TASK OBJECTIVE = Among the entries below, one stretch runs from the line that contains "hexagonal C(0001) on" through the line that contains "(WoS) 1.77 J/m²". Repeat that stretch exactly, ends included, and only that.

[Data records]
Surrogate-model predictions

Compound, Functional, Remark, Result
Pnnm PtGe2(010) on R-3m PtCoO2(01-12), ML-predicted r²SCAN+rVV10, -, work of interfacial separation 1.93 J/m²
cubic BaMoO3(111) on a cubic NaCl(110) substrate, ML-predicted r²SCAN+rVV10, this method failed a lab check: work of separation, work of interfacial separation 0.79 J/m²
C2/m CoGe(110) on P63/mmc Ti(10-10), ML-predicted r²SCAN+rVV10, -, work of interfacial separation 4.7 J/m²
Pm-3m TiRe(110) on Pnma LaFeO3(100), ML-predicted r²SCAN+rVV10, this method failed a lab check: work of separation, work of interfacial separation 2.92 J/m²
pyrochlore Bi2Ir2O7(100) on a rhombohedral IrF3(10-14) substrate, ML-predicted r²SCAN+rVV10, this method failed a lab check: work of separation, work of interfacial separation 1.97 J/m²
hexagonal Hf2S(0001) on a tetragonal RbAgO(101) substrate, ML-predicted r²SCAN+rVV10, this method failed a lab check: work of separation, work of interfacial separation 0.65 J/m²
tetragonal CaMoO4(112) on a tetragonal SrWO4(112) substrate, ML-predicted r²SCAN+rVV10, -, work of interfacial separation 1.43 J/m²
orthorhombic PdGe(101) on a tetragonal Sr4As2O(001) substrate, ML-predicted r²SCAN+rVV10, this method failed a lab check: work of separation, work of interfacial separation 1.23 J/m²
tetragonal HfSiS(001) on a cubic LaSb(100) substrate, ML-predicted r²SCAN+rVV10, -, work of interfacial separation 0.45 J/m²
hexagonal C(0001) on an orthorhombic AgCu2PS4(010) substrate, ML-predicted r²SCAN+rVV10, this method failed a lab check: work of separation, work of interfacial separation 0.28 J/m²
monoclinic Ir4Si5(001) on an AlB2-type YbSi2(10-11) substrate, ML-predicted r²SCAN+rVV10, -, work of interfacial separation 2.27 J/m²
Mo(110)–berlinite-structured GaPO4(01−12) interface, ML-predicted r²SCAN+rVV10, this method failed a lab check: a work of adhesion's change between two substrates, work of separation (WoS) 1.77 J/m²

* * *

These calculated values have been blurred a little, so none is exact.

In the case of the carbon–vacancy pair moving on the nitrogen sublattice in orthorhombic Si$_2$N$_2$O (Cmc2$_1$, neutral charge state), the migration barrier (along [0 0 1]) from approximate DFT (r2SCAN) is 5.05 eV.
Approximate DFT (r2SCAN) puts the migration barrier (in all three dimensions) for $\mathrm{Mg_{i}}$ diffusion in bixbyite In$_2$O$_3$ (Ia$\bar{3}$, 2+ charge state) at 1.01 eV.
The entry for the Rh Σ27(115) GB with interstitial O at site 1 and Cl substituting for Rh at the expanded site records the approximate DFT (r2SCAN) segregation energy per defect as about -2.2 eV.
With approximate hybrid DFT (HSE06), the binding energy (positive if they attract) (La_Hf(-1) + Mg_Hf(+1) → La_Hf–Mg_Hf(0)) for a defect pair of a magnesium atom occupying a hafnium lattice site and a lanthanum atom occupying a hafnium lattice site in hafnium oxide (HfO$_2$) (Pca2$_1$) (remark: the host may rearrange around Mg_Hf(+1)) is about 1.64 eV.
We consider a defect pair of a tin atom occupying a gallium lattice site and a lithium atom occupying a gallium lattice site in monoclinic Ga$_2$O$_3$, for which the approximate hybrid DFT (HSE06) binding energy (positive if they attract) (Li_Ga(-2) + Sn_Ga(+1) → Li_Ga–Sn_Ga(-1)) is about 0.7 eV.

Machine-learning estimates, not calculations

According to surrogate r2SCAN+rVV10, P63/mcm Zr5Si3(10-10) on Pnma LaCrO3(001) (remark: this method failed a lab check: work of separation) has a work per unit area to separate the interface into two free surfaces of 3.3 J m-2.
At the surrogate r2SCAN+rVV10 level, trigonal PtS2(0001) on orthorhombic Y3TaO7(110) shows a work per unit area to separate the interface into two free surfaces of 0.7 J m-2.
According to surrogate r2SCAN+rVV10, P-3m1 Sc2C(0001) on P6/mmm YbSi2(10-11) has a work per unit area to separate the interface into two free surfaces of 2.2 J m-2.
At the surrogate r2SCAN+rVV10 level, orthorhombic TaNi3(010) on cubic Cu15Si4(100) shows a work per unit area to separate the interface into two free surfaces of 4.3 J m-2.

ANSWER BOX =
hexagonal C(0001) on an orthorhombic AgCu2PS4(010) substrate, ML-predicted r²SCAN+rVV10, this method failed a lab check: work of separation, work of interfacial separation 0.28 J/m²
monoclinic Ir4Si5(001) on an AlB2-type YbSi2(10-11) substrate, ML-predicted r²SCAN+rVV10, -, work of interfacial separation 2.27 J/m²
Mo(110)–berlinite-structured GaPO4(01−12) interface, ML-predicted r²SCAN+rVV10, this method failed a lab check: a work of adhesion's change between two substrates, work of separation (WoS) 1.77 J/m²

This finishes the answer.